## TASK TO COMPLETE
What is needed is an exact copy of the lines in the listing below, from the one with "Task: estimate the r2SCAN meta-GGA result for Mg2Zr7O16" up to and including the one with "NNs 2.946 Å", with no other lines.

## INPUT
Calculated properties

Q: What does r2SCAN+rVV10 give for Cs2AgNbTe4 [C2, no. 5]?
A: The formation energy is -0.8 eV per atom.

Task: estimate the r2SCAN+rVV10 result for In7As5S3 [R3m].
Answer: density 5.07 g/cm³, energy above competing phases 39 meV/atom and cohesive energy 3.33 eV/atom

Q: What does Boltzmann equation in the hybrid HSE06 give for Sn2Ge [P4_32_12, no. 96] (temperature: 300)?
A: The mean lattice thermal conductivity at 300 K by the Boltzmann equation in HSE06 is 6.18 W/(m K), the lattice thermal conductivity in its worst direction at 300 K by the Boltzmann equation in HSE06 is 4.36 W/(m K), the ratio of the best direction's lattice thermal conductivity to the worst's at 300 K by the Boltzmann equation in HSE06 is 1.63, the mean width of the phonons, as a share of their frequency, in HSE06 at 300 K is 1.1 % and the share of the lattice thermal conductivity that is tunnelling between modes in HSE06 at 300 K is 1.00 %.

Task: estimate the HSE06 hybrid DFT result for Sn23O44 [C2/m, no. 12].
Answer: computed band gap 1.0 eV

Task: estimate the strained cells' levels (r2SCAN, without spin-orbit coupling) result for PbSnS2 [P2_1/c, no. 14] (temperature: 600, bands: hse06, carriers: electrons, doping: 19).
Answer: electrons' deformation potential 2.2 eV

Q: What does r2SCAN meta-GGA give for the (111) surface of Nb3W [Fm-3m]?
A: The surface energy is 2.8 J/m².

Task: estimate the r2SCAN meta-GGA result for Mg2Zr7O16 (12-2) [P-1, no. 2].
Answer: surface energy 1.1 J/m²

Q: What does r2SCAN meta-GGA give for Ba2InAsO6 [Fm-3m, no. 225]?
A: The magnetic moment is 0.0 μB per atom.

Q: What does r2SCAN+rVV10 give for As2Se3 (diarsenic triselenide) [C2, no. 5]?
A: The shear modulus is 12 GPa and the Young's modulus is 29 GPa.
As measured, As2Se3 (amorphous) has a shear modulus of 6.87 GPa (glass, listed for glass transition range). As measured, As2Se3 (amorphous, glass) has a Young's modulus of 18.3 GPa.

Q: What does r2SCAN meta-GGA give for BaCa8Pd [P-31m, no. 162]?
A: The volume is 42 Å³ per atom.

Q: What does r2SCAN+rVV10 give for Zn2AsN3 [Cmc2_1, no. 36]?
A: The volume is 11 Å³ per atom.

Q: What does r2SCAN+rVV10 give for Ca3PbS4 [I4/mmm, no. 139] (remark: or more)?
A: The hole mass in the heaviest direction is 50 mₑ.

Task: estimate the r2SCAN meta-GGA result for Nb6InSb (312) [Pm-3, no. 200].
Answer: surface energy 2.1 J/m²

Q: What does r2SCAN meta-GGA give for GeNb2N4 [P4_12_12, no. 92]?
A: The formation energy is -0.8 eV per atom.

Task: estimate the r2SCAN meta-GGA result for Fe5RhO9 [P3c1, no. 158].
Answer: volume 10 Å³ per atom

Q: What does r2SCANh give for Zn3ZrTi2N6 [P31m]?
A: The magnetic moment is 0.0 μB per atom.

- Cr2Pd3Pt5 [Pm]: r2SCAN (remark: not the ground state) avg. distance from Pd to its 12 NNs 2.766 Å, avg. distance from Pt to its 12 NNs 2.763 Å
- orthorhombic WPd$_{2}$Pt$_{6}$ [Immm]: r2SCAN avg. distance from Pd to its 12 NNs 2.800 Å
- monoclinic Co$_{4}$Pd$_{2}$PtMn$_{2}$ [C2/m]: PBEsol avg. distance from Pd to its 12 NNs 2.650 Å, avg. distance from Pt to its 12 NNs 2.620 Å
- Ag3Pd5 [Imm2]: r2SCAN avg. distance from Pd to its 12 NNs 2.810 Å
- orthorhombic CuAg$_{6}$Pd$_{5}$Sn$_{4}$ [Fmm2]: r2SCAN avg. distance from Pd to its 12 NNs 2.898 Å
- orthorhombic Fe$_{5}$CoPd$_{2}$Pt$_{2}$ [Pmm2]: r2SCAN avg. distance from Pd to its 12 NNs 2.687 Å
- Mn2Fe4CoNi4Pd [Pmm2]: PBEsol avg. distance from Pd to its 12 NNs 2.603 Å
- Pd5Te [C2/m]: PBEsol avg. distance from Pd to its 12 NNs 2.802 Å
- orthorhombic Co$_{3}$PdPtNi$_{3}$ [Fmmm]: r2SCAN avg. distance from Pd to its 12 NNs 2.570 Å
- monoclinic LuPdAu$_{3}$ [Cm]: r2SCAN avg. distance from Pd to its 12 NNs 2.937 Å, avg. distance from Au to its 12 NNs 2.946 Å
- orthorhombic RhPd$_{2}$Pt$_{6}$ [Immm]: r2SCAN avg. distance from Pd to its 12 NNs 2.774 Å
- monoclinic LuPd$_{3}$Au [Cm]: r2SCAN avg. distance from Pd to its 12 NNs 2.883 Å, avg. distance from Au to its 12 NNs 2.888 Å
- triclinic MnFeCo$_{3}$Ni$_{2}$Pd [P$\bar{1}$]: PBEsol avg. distance from Pd to its 12 NNs 2.518 Å
- orthorhombic CoPd$_{2}$Pt$_{2}$Ni$_{4}$ [Imm2]: r2SCAN avg. distance from Pd to its 12 NNs 2.649 Å
- orthorhombic Ag$_{4}$CuPd$_{5}$ [Amm2]: r2SCAN avg. distance from Pd to its 12 NNs 2.795 Å
- monoclinic Pd$_{4}$PtTe [C2/m]: PBEsol avg. distance from Pd to its 12 NNs 2.807 Å, avg. distance from Pt to its 12 NNs 2.803 Å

## RESPONSE FOR THIS EXERCISE
Task: estimate the r2SCAN meta-GGA result for Mg2Zr7O16 (12-2) [P-1, no. 2].
Answer: surface energy 1.1 J/m²

Q: What does r2SCAN meta-GGA give for Ba2InAsO6 [Fm-3m, no. 225]?
A: The magnetic moment is 0.0 μB per atom.

Q: What does r2SCAN+rVV10 give for As2Se3 (diarsenic triselenide) [C2, no. 5]?
A: The shear modulus is 12 GPa and the Young's modulus is 29 GPa.
As measured, As2Se3 (amorphous) has a shear modulus of 6.87 GPa (glass, listed for glass transition range). As measured, As2Se3 (amorphous, glass) has a Young's modulus of 18.3 GPa.

Q: What does r2SCAN meta-GGA give for BaCa8Pd [P-31m, no. 162]?
A: The volume is 42 Å³ per atom.

Q: What does r2SCAN+rVV10 give for Zn2AsN3 [Cmc2_1, no. 36]?
A: The volume is 11 Å³ per atom.

Q: What does r2SCAN+rVV10 give for Ca3PbS4 [I4/mmm, no. 139] (remark: or more)?
A: The hole mass in the heaviest direction is 50 mₑ.

Task: estimate the r2SCAN meta-GGA result for Nb6InSb (312) [Pm-3, no. 200].
Answer: surface energy 2.1 J/m²

Q: What does r2SCAN meta-GGA give for GeNb2N4 [P4_12_12, no. 92]?
A: The formation energy is -0.8 eV per atom.

Task: estimate the r2SCAN meta-GGA result for Fe5RhO9 [P3c1, no. 158].
Answer: volume 10 Å³ per atom

Q: What does r2SCANh give for Zn3ZrTi2N6 [P31m]?
A: The magnetic moment is 0.0 μB per atom.

- Cr2Pd3Pt5 [Pm]: r2SCAN (remark: not the ground state) avg. distance from Pd to its 12 NNs 2.766 Å, avg. distance from Pt to its 12 NNs 2.763 Å
- orthorhombic WPd$_{2}$Pt$_{6}$ [Immm]: r2SCAN avg. distance from Pd to its 12 NNs 2.800 Å
- monoclinic Co$_{4}$Pd$_{2}$PtMn$_{2}$ [C2/m]: PBEsol avg. distance from Pd to its 12 NNs 2.650 Å, avg. distance from Pt to its 12 NNs 2.620 Å
- Ag3Pd5 [Imm2]: r2SCAN avg. distance from Pd to its 12 NNs 2.810 Å
- orthorhombic CuAg$_{6}$Pd$_{5}$Sn$_{4}$ [Fmm2]: r2SCAN avg. distance from Pd to its 12 NNs 2.898 Å
- orthorhombic Fe$_{5}$CoPd$_{2}$Pt$_{2}$ [Pmm2]: r2SCAN avg. distance from Pd to its 12 NNs 2.687 Å
- Mn2Fe4CoNi4Pd [Pmm2]: PBEsol avg. distance from Pd to its 12 NNs 2.603 Å
- Pd5Te [C2/m]: PBEsol avg. distance from Pd to its 12 NNs 2.802 Å
- orthorhombic Co$_{3}$PdPtNi$_{3}$ [Fmmm]: r2SCAN avg. distance from Pd to its 12 NNs 2.570 Å
- monoclinic LuPdAu$_{3}$ [Cm]: r2SCAN avg. distance from Pd to its 12 NNs 2.937 Å, avg. distance from Au to its 12 NNs 2.946 Å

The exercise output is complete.